**Task:** Gather each line containing the string "Cmmm" from these entries.

-------- Provided records

| crystal | space group | system | functional | remark | result |
|---|---|---|---|---|---|
| Cl6 Hg1 Rb1 Tl1 | P312, No. 149 | neutral interstitial lithium atom, supercell of 27 atoms | PBEsol | doubtful: the moment doesn't fit the electron count, so bands are partly filled on this k-mesh | net spin moment of the cell 0.750 μB; largest spin moment on one atom 0.074 μB |
| In2 Nb1 Se6 Ta2 | R32, No. 155 | (10-11) surface plane, d_slab = 15.2 Å | r2SCAN | - | surface energy 0.83 J/m² |
| RhSn4 | P4/nbm | (100) surface, 12.6 Å film | r2SCAN | - | mean distance to the nearest neighbour 2.657 Å; distance between the film's outermost nuclei 11.89 Å; shortest distance between two atoms 2.577 Å |
| ordered Sc0.2Al0.8N | Cm, No. 8 | oxygen on the nitrogen site (site 4 of 5), 1/15 substitution | DD-r2SCANH | doubtful | net spin moment of the cell 0.250 μB; largest spin moment on one atom 0.043 μB |
| LaPtPdIn | R3m | - | HSE06 | - | density of states within about 0.4 eV of the Fermi level 0.421 states/eV per atom |
| Pd1 Si3 Sr1 | Fmm2, No. 42 | - | HSE06 | - | calculated band gap 0.00 eV |
| D019 WCo3 | - | iridium on the tungsten site, 1/6 substitution | HSE12s | doubtful: the cell isn't fully relaxed | density of states within about 0.4 eV of the Fermi level 0.397 states/eV per atom; spin polarisation near the Fermi level -2.58 %; net spin moment of the cell 42.61 μB; largest spin moment on one atom 2.542 μB |
| SnGeSb4Te8 | Pm | sheet, 1 layer | PBEsol+D3 | doubtful | ionization potential 5.18 eV |
| Au2 Sb1 Sn2 | Cmc2_1, No. 36 | (010) surface plane, d_slab = 6.3 Å | r2SCAN | - | work function 4.39 eV |
| Pb2 Pd1 | - | film, in (100) orientation,, approximately 14 Å thick | PBEsol | - | work function 3.85 eV |
| CaZnO2 | Pnma | - | LDA | doubtful: it includes the strain energy of another functional's geometry | energy of formation -2.53 eV per atom |
| Ni1 Y2 Zn1 | - | film, in (110) orientation,, ≈10 Å thick, Y → Lu substitution at the outermost Y sites | HSE12 | - | work function 3.37 eV |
Ba5Sr4Mg (101) surface in P4/mmm, film thickness 12.9 Å; r2SCAN+SOC; vacuum work function: 2.40 eV
CaMg5Se6 in P31m; PBEsol (remark: doubtful: the cell and its end members may not have kept one structure); ΔE_mix vs. P63mc MgSe and P63mc CaSe: 31.75 meV/atom
Bi2Sb2STe5 in Cm; MN12-SX; computed largest energy gap near the Fermi level: 0.838 eV; computed HOMO-LUMO energy gap ΔEHL: 0.838 eV
Sc6RuTe2 in P31m; v2-sregTM; DOS near EF (about ±0.4 eV): 0.950 states/eV per atom
Lu6Zn5Si in Cmmm; r2SCAN; atomic volume: 20.6 Å³/atom
TiWCo3Al3 in P-4m2, neutral cobalt-site vacancy (next to 4 Al, 4 Co and 4 W), 32-atom simulation cell, with respect to the elemental phases; r2SCAN+rVV10 (remark: doubtful: it includes the strain energy of another functional's geometry); energy of formation: 2.20 eV
Ir6CoNi in C2/m, neutral iridium-site vacancy (next to 2 Co, 8 Ir and 2 Ni), 32-site supercell; r2SCAN; DOS near EF (about ±0.4 eV): 1.013 states/eV per atom; spin polarisation of the electronic states near the Fermi level: -12.73 %; total magnetization of the cell: 14.46 μB; largest single-site spin moment (m_max): 2.024 μB
Ba4RhAs in P-1; r2SCAN; computed bandgap energy: 0.00 eV
SrGeF6 in R-3m; optB88-vdW; lowest Γ-point phonon frequency excluding acoustic modes (imaginary reported as negative): -62.96 cm^-1
Ag3CuIn3 (10-11) surface in P63/mmc, film thickness 7.6 Å; PBEsol; vacuum work function: 4.13 eV
ScNi2Pt3 in Cmmm; PBEsol; formation energy: -0.50 eV atom⁻¹
Ga6Al2AsSb7 in P3m1, neutral gallium-site vacancy (site 5 of 6), 48-site supercell; HSE06 (remark: doubtful: a hybrid seldom loses a moment, so this one has probably kept a false state from its start); computed HOMO-LUMO energy gap ΔEHL: 0.000 eV; total magnetization of the cell: 0.000 μB; largest single-site spin moment (m_max): 0.254 μB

----------------

**Solution to this exercise:**
Lu6Zn5Si in Cmmm; r2SCAN; atomic volume: 20.6 Å³/atom
ScNi2Pt3 in Cmmm; PBEsol; formation energy: -0.50 eV atom⁻¹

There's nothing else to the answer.